▶ WORK TASK:
When a line below contains the string "along", show that line.

▶ DATASET CONTENT:
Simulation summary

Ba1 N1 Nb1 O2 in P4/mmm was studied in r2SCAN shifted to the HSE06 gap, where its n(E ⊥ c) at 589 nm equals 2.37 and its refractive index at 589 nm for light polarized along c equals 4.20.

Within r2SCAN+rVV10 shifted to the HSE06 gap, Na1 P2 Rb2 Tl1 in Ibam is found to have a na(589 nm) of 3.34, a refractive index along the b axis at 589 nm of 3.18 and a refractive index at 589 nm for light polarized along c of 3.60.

▶ ANSWER BOX:
Ba1 N1 Nb1 O2 in P4/mmm was studied in r2SCAN shifted to the HSE06 gap, where its n(E ⊥ c) at 589 nm equals 2.37 and its refractive index at 589 nm for light polarized along c equals 4.20.
Within r2SCAN+rVV10 shifted to the HSE06 gap, Na1 P2 Rb2 Tl1 in Ibam is found to have a na(589 nm) of 3.34, a refractive index along the b axis at 589 nm of 3.18 and a refractive index at 589 nm for light polarized along c of 3.60.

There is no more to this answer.